PROBLEM REQUIREMENTS: Your answer is a copy of every line in the records where "orthorhombic" appears.

(DATA SUPPLIED begins)

Compound & Space group & Method & Remark & Result \\
\hline
SrCu2SiS4 & P3121 & r²SCAN & - & volume 19.9 Å3/atom \\
amorphous Al2Mg2O5/GaN & - & r²SCAN & a learned potential made the glass & insulator density 2.83 g/cm3; optical permittivity of the dielectric 2.68 \\
YPa2C3 & I4/mmm & r²SCAN & - & film strain on (001) diamond for the best lattice match with symmetry preserved 1.7 %; minimum matching area A_min on diamond(001) for a misfit tolerance of 2% 13 Å²; epitaxial strain on diamond (001) (best simple symmetry-preserving lattice match) 1.7 %; in-plane strain ε at the optimal simple epitaxial match with diamond(001) 1.7 % \\
P-3m1 Ta2C(0001) on P63mc AlN(0001)A, fit 2 & - & r²SCAN+rVV10 & - & minimum atom–atom distance between film and substrate 2.07 Å; interfacial dipole shift 0.102 eV \\
MoSi2/InAs(110) interface & - & r²SCAN with HSE06 band edges & this method failed a lab check: a barrier's change between two contacts on one III–V crystal; this method failed a lab check: a barrier's change between two nitrides or other such compounds on Si or Ge & electron barrier height -0.574 eV; hole barrier height 0.823 eV \\
PbGe7O16 & Cmmm & r²SCAN & - & crystal density 6.82 g/cm3; formation energy with respect to competing phases 50 meV atom⁻¹; crystal binding energy relative to isolated atoms 4.81 eV atom⁻¹ \\
Ba/CdS(000-1) interface & - & r²SCAN with HSE06 band edges & this method failed a lab check: a barrier's change between two contacts on one III–V crystal; this method failed a lab check: a barrier's change between two nitrides or other such compounds on Si or Ge & electron barrier height -0.244 eV; hole barrier height 2.41 eV \\
Fm-3m CeO2(111) on P63/mmc InSe(0001) & - & r²SCAN+rVV10 & - & work of separation 0.441 J/m2; minimum atom–atom distance between film and substrate 3.30 Å; interfacial dipole shift 0.306 eV \\
InAs0.25P0.75/In0.3125Al0.6875As0.5P0.5 on InP(001) & - & HSE06 + SOC & - & ΔEc (In0.3125Al0.6875As0.5P0.5 relative to InAs0.25P0.75) 0.479 eV; ΔEv (InAs0.25P0.75 relative to In0.3125Al0.6875As0.5P0.5) 0.101 eV; computed energy gap of InAs0.25P0.75 1.09 eV; computed energy gap of In0.3125Al0.6875As0.5P0.5 1.67 eV \\
cubic LiBr(100)/trigonal SrMg2As2(0001) heterojunction & - & r²SCAN+rVV10 with HSE06 band edges & - & ΔEv (LiBr relative to SrMg2As2) -3.18 eV; ΔEc (LiBr relative to SrMg2As2) 1.09 eV \\
rhombohedral NaInS2(10-14)/hexagonal WS2(0001) heterojunction & - & r²SCAN+rVV10 with HSE06 band edges & - & ΔEv (NaInS2 relative to WS2) -0.524 eV; ΔEc (NaInS2 relative to WS2) 0.777 eV \\
Ta8CoSi3 & P422 & PBEsol & - & crystal density 14.04 g/cm3; formation energy with respect to competing phases -11 meV atom⁻¹; density of states at the Fermi level 0.87 per eV per atom \\
hexagonal Cd(0001) on top of cubic BAs(111)A, coincidence cell 3 & - & r²SCAN+rVV10 & - & minimum atom–atom distance between film and substrate 2.30 Å; interfacial dipole shift -1.24 eV \\
orthorhombic Cu3Sn(100) on top of cubic Be2C(111) & - & r²SCAN+rVV10 & this method failed a lab check: work of separation & work of separation 0.875 J/m2 \\
cubic LaSn3(100) on top of cubic MgO(100) & - & r²SCAN+rVV10 & this method failed a lab check: work of separation & work of separation 0.594 J/m2 \\
cubic Pt(100) on top of tetragonal AgAuF4(100) & - & r²SCAN+rVV10 & this method failed a lab check: work of separation & work of separation 0.945 J/m2 \\
rhombohedral Ni3Se2(10-11) on top of hexagonal InN(11-20) & - & r²SCAN+rVV10 & this method failed a lab check: work of separation & work of separation 1.63 J/m2 \\
Ti10Sn2N5 & I4/mmm & r²SCAN & - & crystal density 5.83 g/cm3; formation energy with respect to competing phases 50 meV atom⁻¹; crystal binding energy relative to isolated atoms 5.86 eV atom⁻¹; density of states at the Fermi level 0.62 per eV per atom \\
cubic BaF2(111) on top of cubic SrCl2(111) & - & r²SCAN+rVV10 & - & work of separation 0.385 J/m2; minimum atom–atom distance between film and substrate 2.35 Å; interfacial dipole shift -0.912 eV \\
cubic LiI(100) on top of hexagonal BaAgSb(10-10) & - & r²SCAN+rVV10 & - & work of separation 0.323 J/m2; minimum atom–atom distance between film and substrate 2.83 Å; interfacial dipole shift -0.300 eV \\
cubic AgCl(100) on top of orthorhombic BaNb2O6(001), coincidence cell 2 & - & r²SCAN+rVV10 & - & work of separation 0.759 J/m2; minimum atom–atom distance between film and substrate 2.21 Å; interfacial dipole shift 1.18 eV \\
Fm-3m NaBr(100) on I4/mmm Rb2HgO2(001) & - & r²SCAN+rVV10 & - & work of separation 0.245 J/m2; minimum atom–atom distance between film and substrate 3.41 Å; interfacial dipole shift 1.19 eV \\
CsSc4Zr8N15 & C2/m & r²SCAN & - & computed energy gap 1.75 eV \\
GaAs0.5625Sb0.4375/Al0.6875Ga0.3125As on GaAs(001) & - & HSE06 + SOC & - & ΔEc (Al0.6875Ga0.3125As relative to GaAs0.5625Sb0.4375) 0.0913 eV; ΔEv (GaAs0.5625Sb0.4375 relative to Al0.6875Ga0.3125As) 0.997 eV; computed energy gap of GaAs0.5625Sb0.4375 0.866 eV; computed energy gap of Al0.6875Ga0.3125As 1.95 eV \\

(DATA SUPPLIED ends)

TASK OUTPUT:
orthorhombic Cu3Sn(100) on top of cubic Be2C(111) & - & r²SCAN+rVV10 & this method failed a lab check: work of separation & work of separation 0.875 J/m2 \\
cubic AgCl(100) on top of orthorhombic BaNb2O6(001), coincidence cell 2 & - & r²SCAN+rVV10 & - & work of separation 0.759 J/m2; minimum atom–atom distance between film and substrate 2.21 Å; interfacial dipole shift 1.18 eV \\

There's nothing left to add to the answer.